REQUIREMENT: Please quote only the lines that start at the one with "monolayer InSe on" and go on to the last line of the data, both ends kept.

Dataset entries:
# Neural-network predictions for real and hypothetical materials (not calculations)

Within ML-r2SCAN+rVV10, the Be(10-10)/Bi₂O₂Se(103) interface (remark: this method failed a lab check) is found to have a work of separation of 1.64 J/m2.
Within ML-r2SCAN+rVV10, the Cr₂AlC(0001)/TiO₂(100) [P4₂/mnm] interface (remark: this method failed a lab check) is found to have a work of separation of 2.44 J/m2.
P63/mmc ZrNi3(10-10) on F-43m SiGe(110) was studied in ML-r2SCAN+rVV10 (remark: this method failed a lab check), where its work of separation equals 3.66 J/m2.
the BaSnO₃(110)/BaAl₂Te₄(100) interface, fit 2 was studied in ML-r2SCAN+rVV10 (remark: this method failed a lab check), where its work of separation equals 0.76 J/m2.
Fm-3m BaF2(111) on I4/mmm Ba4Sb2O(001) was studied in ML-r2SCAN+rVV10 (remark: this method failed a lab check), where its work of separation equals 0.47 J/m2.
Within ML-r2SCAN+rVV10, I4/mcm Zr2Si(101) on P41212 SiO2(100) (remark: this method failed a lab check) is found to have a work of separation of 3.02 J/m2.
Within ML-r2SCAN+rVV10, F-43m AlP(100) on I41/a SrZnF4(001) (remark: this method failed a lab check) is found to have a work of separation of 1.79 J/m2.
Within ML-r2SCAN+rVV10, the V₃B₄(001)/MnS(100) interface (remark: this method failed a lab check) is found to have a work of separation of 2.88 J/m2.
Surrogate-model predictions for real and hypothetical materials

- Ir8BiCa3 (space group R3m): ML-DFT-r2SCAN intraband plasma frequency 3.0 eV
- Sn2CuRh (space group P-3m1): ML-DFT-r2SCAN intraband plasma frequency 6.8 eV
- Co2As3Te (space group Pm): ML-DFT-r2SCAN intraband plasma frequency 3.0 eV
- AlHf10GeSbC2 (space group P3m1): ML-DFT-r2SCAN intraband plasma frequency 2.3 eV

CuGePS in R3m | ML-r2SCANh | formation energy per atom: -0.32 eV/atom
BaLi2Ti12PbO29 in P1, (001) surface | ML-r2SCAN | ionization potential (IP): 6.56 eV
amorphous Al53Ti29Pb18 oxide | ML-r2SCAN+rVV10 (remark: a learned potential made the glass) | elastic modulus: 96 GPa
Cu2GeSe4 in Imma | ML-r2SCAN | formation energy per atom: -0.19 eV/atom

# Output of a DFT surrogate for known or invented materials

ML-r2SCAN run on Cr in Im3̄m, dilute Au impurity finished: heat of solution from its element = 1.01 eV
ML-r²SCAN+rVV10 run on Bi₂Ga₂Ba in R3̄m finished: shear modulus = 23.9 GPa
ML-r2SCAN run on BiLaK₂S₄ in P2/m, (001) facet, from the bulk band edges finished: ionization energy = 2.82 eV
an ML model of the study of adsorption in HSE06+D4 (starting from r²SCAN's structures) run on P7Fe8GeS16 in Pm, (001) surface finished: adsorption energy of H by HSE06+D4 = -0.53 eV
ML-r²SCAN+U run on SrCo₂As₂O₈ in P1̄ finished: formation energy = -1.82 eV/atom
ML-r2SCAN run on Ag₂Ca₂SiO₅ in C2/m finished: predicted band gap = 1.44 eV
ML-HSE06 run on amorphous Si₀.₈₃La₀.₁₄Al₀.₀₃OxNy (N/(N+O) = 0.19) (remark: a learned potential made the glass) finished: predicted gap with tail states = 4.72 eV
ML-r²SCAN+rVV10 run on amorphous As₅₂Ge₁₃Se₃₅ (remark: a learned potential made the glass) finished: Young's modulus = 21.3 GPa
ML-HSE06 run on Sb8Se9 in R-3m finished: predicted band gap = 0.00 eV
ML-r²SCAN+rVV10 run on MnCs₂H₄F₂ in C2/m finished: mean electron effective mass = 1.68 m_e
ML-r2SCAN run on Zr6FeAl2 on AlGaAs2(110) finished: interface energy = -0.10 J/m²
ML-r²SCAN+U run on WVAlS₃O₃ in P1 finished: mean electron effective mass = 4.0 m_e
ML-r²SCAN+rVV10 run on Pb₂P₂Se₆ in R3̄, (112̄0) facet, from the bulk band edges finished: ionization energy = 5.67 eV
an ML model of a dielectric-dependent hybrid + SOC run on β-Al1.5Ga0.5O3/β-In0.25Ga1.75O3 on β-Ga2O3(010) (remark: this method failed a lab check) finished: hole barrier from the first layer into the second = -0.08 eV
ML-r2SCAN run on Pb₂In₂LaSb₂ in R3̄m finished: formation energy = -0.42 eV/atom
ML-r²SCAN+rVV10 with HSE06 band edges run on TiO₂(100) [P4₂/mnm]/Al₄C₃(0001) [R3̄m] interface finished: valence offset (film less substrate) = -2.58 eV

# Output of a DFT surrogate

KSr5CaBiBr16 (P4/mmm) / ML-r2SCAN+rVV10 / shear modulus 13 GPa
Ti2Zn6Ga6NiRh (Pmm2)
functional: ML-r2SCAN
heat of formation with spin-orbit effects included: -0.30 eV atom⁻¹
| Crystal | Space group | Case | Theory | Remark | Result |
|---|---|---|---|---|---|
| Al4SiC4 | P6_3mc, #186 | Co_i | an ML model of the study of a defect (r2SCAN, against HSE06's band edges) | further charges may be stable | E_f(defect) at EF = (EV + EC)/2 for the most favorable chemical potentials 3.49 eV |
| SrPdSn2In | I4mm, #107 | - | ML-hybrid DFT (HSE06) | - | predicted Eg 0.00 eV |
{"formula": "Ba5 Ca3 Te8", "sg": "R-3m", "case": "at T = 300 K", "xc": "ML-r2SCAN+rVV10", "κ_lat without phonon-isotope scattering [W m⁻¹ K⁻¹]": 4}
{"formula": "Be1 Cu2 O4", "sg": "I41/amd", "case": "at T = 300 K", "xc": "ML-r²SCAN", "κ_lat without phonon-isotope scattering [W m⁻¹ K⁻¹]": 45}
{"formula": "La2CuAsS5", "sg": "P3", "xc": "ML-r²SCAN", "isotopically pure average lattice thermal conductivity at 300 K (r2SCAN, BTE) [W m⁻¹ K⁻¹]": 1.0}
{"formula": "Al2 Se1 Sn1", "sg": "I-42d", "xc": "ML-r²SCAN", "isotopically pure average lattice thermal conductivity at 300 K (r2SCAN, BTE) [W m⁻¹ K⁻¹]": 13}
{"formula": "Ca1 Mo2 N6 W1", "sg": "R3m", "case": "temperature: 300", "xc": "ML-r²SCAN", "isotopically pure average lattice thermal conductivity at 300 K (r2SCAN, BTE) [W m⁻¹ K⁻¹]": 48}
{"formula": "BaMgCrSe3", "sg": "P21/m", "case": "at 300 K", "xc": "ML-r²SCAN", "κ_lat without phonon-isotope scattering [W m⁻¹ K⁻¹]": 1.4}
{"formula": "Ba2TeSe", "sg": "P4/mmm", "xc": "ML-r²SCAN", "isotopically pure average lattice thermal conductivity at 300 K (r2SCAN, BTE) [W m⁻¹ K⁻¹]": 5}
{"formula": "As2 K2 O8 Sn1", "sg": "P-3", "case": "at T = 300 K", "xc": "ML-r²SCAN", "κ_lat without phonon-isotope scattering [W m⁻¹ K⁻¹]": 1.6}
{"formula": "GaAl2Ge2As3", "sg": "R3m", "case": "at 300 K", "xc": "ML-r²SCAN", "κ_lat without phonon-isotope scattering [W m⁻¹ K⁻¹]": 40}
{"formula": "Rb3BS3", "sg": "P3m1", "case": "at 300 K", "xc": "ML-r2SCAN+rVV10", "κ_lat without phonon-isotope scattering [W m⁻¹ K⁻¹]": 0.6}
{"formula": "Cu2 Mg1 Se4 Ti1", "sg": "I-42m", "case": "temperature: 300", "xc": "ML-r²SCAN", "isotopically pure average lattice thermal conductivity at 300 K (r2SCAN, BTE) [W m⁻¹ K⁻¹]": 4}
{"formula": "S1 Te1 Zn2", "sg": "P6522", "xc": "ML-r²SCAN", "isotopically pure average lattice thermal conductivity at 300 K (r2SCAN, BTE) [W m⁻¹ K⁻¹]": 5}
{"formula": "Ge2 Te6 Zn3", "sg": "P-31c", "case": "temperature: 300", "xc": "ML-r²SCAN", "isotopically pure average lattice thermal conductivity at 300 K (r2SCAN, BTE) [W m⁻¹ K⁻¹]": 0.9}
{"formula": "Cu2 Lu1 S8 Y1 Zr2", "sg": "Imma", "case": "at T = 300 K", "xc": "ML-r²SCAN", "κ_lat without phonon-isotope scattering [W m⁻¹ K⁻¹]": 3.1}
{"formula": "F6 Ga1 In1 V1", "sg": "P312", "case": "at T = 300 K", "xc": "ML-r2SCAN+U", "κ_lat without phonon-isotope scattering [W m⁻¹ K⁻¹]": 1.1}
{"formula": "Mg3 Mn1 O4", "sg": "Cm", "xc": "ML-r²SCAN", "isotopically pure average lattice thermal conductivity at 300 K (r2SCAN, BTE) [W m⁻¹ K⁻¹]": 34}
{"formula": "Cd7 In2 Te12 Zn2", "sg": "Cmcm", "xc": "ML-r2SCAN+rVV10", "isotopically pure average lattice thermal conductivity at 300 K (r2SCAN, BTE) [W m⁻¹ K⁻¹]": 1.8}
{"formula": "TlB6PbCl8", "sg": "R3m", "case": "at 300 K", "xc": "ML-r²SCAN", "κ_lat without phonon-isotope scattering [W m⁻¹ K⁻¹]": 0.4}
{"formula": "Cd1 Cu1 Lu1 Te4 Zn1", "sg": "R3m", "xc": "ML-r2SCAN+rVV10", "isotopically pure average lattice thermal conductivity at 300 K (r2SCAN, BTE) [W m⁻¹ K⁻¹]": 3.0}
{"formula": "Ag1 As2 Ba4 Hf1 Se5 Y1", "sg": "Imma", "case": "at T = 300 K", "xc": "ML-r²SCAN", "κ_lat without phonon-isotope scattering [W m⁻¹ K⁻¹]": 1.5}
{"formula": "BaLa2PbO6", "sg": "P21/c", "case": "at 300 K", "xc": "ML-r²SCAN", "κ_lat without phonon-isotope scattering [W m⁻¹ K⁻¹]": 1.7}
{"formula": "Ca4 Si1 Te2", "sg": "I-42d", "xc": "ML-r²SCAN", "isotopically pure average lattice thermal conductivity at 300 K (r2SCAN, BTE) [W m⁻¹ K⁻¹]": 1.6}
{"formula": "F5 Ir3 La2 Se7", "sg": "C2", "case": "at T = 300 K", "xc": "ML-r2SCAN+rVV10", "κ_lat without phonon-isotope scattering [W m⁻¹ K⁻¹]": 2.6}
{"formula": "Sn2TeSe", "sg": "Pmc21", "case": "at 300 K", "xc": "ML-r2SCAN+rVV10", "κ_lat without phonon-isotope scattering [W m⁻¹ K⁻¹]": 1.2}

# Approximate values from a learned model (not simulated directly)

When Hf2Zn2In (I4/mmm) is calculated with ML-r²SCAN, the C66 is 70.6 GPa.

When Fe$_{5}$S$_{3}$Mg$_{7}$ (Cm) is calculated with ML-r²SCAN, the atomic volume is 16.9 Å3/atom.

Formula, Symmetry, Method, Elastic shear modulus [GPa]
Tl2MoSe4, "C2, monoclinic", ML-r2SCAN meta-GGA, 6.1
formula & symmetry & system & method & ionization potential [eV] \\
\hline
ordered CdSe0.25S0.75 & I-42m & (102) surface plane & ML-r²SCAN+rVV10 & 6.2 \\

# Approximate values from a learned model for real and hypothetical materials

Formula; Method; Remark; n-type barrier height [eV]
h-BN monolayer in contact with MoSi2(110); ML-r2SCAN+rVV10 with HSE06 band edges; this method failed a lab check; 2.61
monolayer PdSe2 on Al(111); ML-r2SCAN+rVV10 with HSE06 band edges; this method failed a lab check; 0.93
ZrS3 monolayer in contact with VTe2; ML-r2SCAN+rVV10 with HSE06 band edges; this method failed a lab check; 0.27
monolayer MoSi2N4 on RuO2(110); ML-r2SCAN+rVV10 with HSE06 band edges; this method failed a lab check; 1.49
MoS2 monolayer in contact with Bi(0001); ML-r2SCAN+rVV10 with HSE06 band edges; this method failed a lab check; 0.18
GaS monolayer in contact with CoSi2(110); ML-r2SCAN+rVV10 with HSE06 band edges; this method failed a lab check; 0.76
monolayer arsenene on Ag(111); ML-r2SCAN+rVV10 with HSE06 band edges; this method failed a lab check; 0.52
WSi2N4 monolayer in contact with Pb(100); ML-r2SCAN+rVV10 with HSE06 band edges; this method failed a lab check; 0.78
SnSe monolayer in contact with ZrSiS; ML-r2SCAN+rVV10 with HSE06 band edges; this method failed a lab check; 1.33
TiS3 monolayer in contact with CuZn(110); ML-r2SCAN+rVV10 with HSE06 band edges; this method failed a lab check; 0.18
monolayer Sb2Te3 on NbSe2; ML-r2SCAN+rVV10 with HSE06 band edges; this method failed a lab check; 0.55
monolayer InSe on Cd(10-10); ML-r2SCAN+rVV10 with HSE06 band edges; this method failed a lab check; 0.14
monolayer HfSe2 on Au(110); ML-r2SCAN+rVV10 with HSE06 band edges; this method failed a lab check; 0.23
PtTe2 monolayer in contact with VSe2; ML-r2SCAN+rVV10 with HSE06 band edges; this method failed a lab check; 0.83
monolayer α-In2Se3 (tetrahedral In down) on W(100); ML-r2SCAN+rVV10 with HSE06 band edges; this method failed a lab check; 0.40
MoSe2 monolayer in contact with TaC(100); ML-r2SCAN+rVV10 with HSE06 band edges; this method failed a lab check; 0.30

FINISHED EXERCISE:
monolayer InSe on Cd(10-10); ML-r2SCAN+rVV10 with HSE06 band edges; this method failed a lab check; 0.14
monolayer HfSe2 on Au(110); ML-r2SCAN+rVV10 with HSE06 band edges; this method failed a lab check; 0.23
PtTe2 monolayer in contact with VSe2; ML-r2SCAN+rVV10 with HSE06 band edges; this method failed a lab check; 0.83
monolayer α-In2Se3 (tetrahedral In down) on W(100); ML-r2SCAN+rVV10 with HSE06 band edges; this method failed a lab check; 0.40
MoSe2 monolayer in contact with TaC(100); ML-r2SCAN+rVV10 with HSE06 band edges; this method failed a lab check; 0.30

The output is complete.